- _Try it_:
Do any lines in the data below contain "refractive"? If so, copy every one of them.

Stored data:
____________________
Simulation summary

| formula | space group | functional | remark | result |
|---|---|---|---|---|
| monoclinic Hg3K2F8 | C2/m, No. 12 | DFT-r2SCAN | - | electron effective mass 0.71 electron masses |
| trigonal In3Pd4Hf2 | P-3m1, No. 164 | DFT-r2SCAN | - | computed band gap 0.0 eV |
| triclinic NiCa2SbO6 | P-1, No. 2 | r²SCAN+U shifted to the HSE06 gap | - | refractive index at long wavelengths 2.32; electronic permittivity 5.40; refractive index at 589 nm 2.87; birefringence at long wavelengths 0.329; birefringence at 589 nm 0.503; onset of direct absorption at 1 per μm 1.98 eV |
| tetragonal Pd2BiNaF8 | I422, No. 97 | DFT-HSE06 | - | computed least direct gap 3.27 eV; computed band gap with spin-orbit coupling 2.95 eV; computed least direct gap with spin-orbit coupling 3.01 eV |
| MgTaTeO6 | P-31c | DFT-r2SCAN | - | electrons per atom (filled shells, Ta 5d) 2.3; band centre from the Fermi level (filled shells, Ta 5d) -5.70 eV; electrons per atom (filled shells, Te 5s) 1.2; band centre from the Fermi level (filled shells, Te 5s) -9.36 eV; electrons per atom (filled shells, Te 5p) 1.4; band centre from the Fermi level (filled shells, Te 5p) -7.34 eV |
| orthorhombic ZnPd6Ti5 | Immm, No. 71 | DFT-r2SCAN | - | volume 15 Å³ per atom |
| cubic Ba4KSb3O12 | Im-3m, No. 229 | r²SCAN shifted to the HSE06 gap | - | onset of direct absorption at 10 per μm 5.20 eV; direct absorption at 589 nm 0.00 per μm; efficiency of an ideal solar cell 0.5 μm thick by direct absorption 0.0 % |
| Sr2CoWO6 | P-1 | r²SCAN+U | - | elastic constant (C45) -21.5 GPa; elastic constant (C46) -3.1 GPa; elastic constant (C56) 4.4 GPa |
| monoclinic CaNbO2N (calcium niobium oxynitride) | P21/c, No. 14 | DFT-r2SCAN | - | field gradient Vzz (Ca) -1.55 ×10²¹ V/m²; field gradient's asymmetry (Ca) 0.83; quadrupole coupling size (Ca) 1.52 MHz; highest NQR line (Ca) 0.302 MHz; field gradient Vzz (N) -3.53 ×10²¹ V/m²; field gradient's asymmetry (N) 0.35 |
| CuPdRh2O6 | Cmmm | r²SCAN+U | - | mean Bader charge (Cu) 1.20 e; mean Bader charge (Pd) 1.08 e; mean Bader charge (Rh) 1.60 e; mean Bader charge (O) -0.92 e |
| TbTm3(PO4)4 | Cm | r²SCAN shifted to the HSE06 gap | 4f levels left out | onset of direct absorption at 1 per μm 8.30 eV; computed onset above band gap 0.22 eV; onset of direct absorption at 10 per μm 8.49 eV; direct absorption at 589 nm 0.00 per μm; efficiency of an ideal solar cell 0.5 μm thick by direct absorption 0.0 % |
| rhombohedral Zn2Ni3Ti2 | R-3m, No. 166 | DFT-r2SCAN | - | plasma frequency 2.97 eV; rms Fermi velocity 2.92 ×10⁵ m/s; resistivity times mean free path 18.0 ×10⁻¹⁶ Ω m²; lowest plasma frequency 2.82 eV; highest plasma frequency 3.25 eV; resistivity times mean free path along best axis 13.5 ×10⁻¹⁶ Ω m² |
| tetragonal BiAuBa | I41md, No. 109 | r²SCAN+rVV10 | - | electrons per atom (filled shells, Ba 5p) 6.0; band centre from the Fermi level (filled shells, Ba 5p) -14.13 eV; electrons per atom (filled shells, Au 5d) 9.8; band centre from the Fermi level (filled shells, Au 5d) -4.71 eV; electrons per atom (filled shells, Bi 6s) 1.8; band centre from the Fermi level (filled shells, Bi 6s) -11.10 eV |
| tetragonal PtPdNiCo | I-4m2, No. 119 | DFT-r2SCAN | - | permittivity at 633 nm (ε1) -12; permittivity at 633 nm (ε2) 32 |
| Cs2SnAsH | P21/m | r²SCAN+rVV10 | - | computed least direct gap 0.83 eV; computed band gap with spin-orbit coupling 0.83 eV |
| tetragonal Ga4Ir3NiLa2 | P-4m2, No. 115 | DFT-r2SCAN | - | shear modulus 31.2 GPa; Young's modulus 86.8 GPa; Poisson ratio 0.39; density 10.6 g/cm³; hydrostatic bulk modulus 134 GPa; universal anisotropy index 0.46 |
| Sr3Au3Ge2 | Cmcm | DFT-r2SCAN | - | unscreened plasma energy of free electrons 2.24 eV; least unscreened plasma energy over polarisations 0.75 eV; lowest plasmon 9.71 eV; plasmonic quality −ε1/ε2 at 633 nm 0.11; sunlight absorbed by an opaque piece 47 %; daylight through a 10 nm film 33 % |
| orthorhombic NiVB2 | Pnma, No. 62 | DFT-r2SCAN | - | interband ε2 (0.5 eV) 87; interband ε2 (0.75 eV) 58; interband ε2 (1 eV) 47; interband ε2 (1.25 eV) 39; interband ε2 (1.5 eV) 30; interband ε2 (2 eV) 18 |
| CaAu3Al3 | P21/m | DFT-r2SCAN | - | nearest neighbours (Au–Al) 2.54 Å; nearest neighbours (Ca–Au) 3.14 Å |
| trigonal IrSCl | P3m1, No. 156 | r²SCAN+rVV10 shifted to the HSE06 gap | - | refractive index at long wavelengths 2.84; electronic permittivity 8.08; refractive index at 589 nm 3.12; birefringence at long wavelengths 0.581; birefringence at 589 nm 0.735; Abbe number 7.0 |
| CaFeSi | Cmme | r²SCAN+rVV10 | - | nearest neighbours (Fe–Si) 2.42 Å; nearest neighbours (Ca–Fe) 3.02 Å |
| triclinic C8H12Br2O | P-1, No. 2 | r²SCAN with spin–orbit coupling | - | r2SCAN gap with the coupling 4.74 eV |
| hexagonal Bi2AuSc6 | P-62m, No. 189 | DFT-r2SCAN | - | states at the Fermi level per eV per atom of its element (Sc 3d) 0.80; states at the Fermi level per eV per atom of its element (Au 5d) 0.075; states at the Fermi level per eV per atom of its element (Bi 6s) 0.007; states at the Fermi level per eV per atom of its element (Bi 6p) 0.049 |
| triclinic Cs2H2SiP4O14 | P-1, No. 2 | DFT-r2SCAN | - | distance to the next valence band 0.10 eV |
| orthorhombic Ga2Ni2Ba | Fddd, No. 70 | DFT-r2SCAN | - | interband ε2 (0.5 eV) 83; interband ε2 (0.75 eV) 47; interband ε2 (1 eV) 24; interband ε2 (1.25 eV) 21; interband ε2 (1.5 eV) 18; interband ε2 (2 eV) 8.7 |
| monoclinic PuK3I6 | P21/c, No. 14 | r²SCAN+U | - | mean Bader charge (K) 0.85 e; mean Bader charge (Pu) 1.81 e; mean Bader charge (I) -0.73 e |
| Rb2KMoF6 | Fm-3m | r²SCAN+U | - | electrons per atom (filled shells, F 2p) 5.7; band centre from the valence band top (filled shells, F 2p) -4.17 eV |
| monoclinic Nb2Gd4Na2K2O13 | C2/c, No. 15 | DFT-r2SCAN | - | magnetic moment 0.0 μB per atom |
| hexagonal Ga3Pt3Ni2 | P63/mcm, No. 193 | DFT-r2SCAN | - | permittivity at 633 nm (ε1) -3.0; permittivity at 633 nm (ε2) 21 |
| tetragonal GaNiMg4 | I4/mcm, No. 140 | DFT-r2SCAN | - | width of hyperbolic range 0.00 eV; mean interband ε2 from 800 to 2500 nm 43 |
| In4GeSe4 | Pa-3 | r²SCAN+rVV10 | - | bulk modulus 33 GPa |
| Hf3V8W | P3m1 | DFT-r2SCAN | - | absorption of a small sphere in water (400 to 700 nm) 9.9 μm²/μm³; absorption of a small sphere in water (700 to 1350 nm) 3.6 μm²/μm³ |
____________________
- _Written solution_:
| triclinic NiCa2SbO6 | P-1, No. 2 | r²SCAN+U shifted to the HSE06 gap | - | refractive index at long wavelengths 2.32; electronic permittivity 5.40; refractive index at 589 nm 2.87; birefringence at long wavelengths 0.329; birefringence at 589 nm 0.503; onset of direct absorption at 1 per μm 1.98 eV |
| trigonal IrSCl | P3m1, No. 156 | r²SCAN+rVV10 shifted to the HSE06 gap | - | refractive index at long wavelengths 2.84; electronic permittivity 8.08; refractive index at 589 nm 3.12; birefringence at long wavelengths 0.581; birefringence at 589 nm 0.735; Abbe number 7.0 |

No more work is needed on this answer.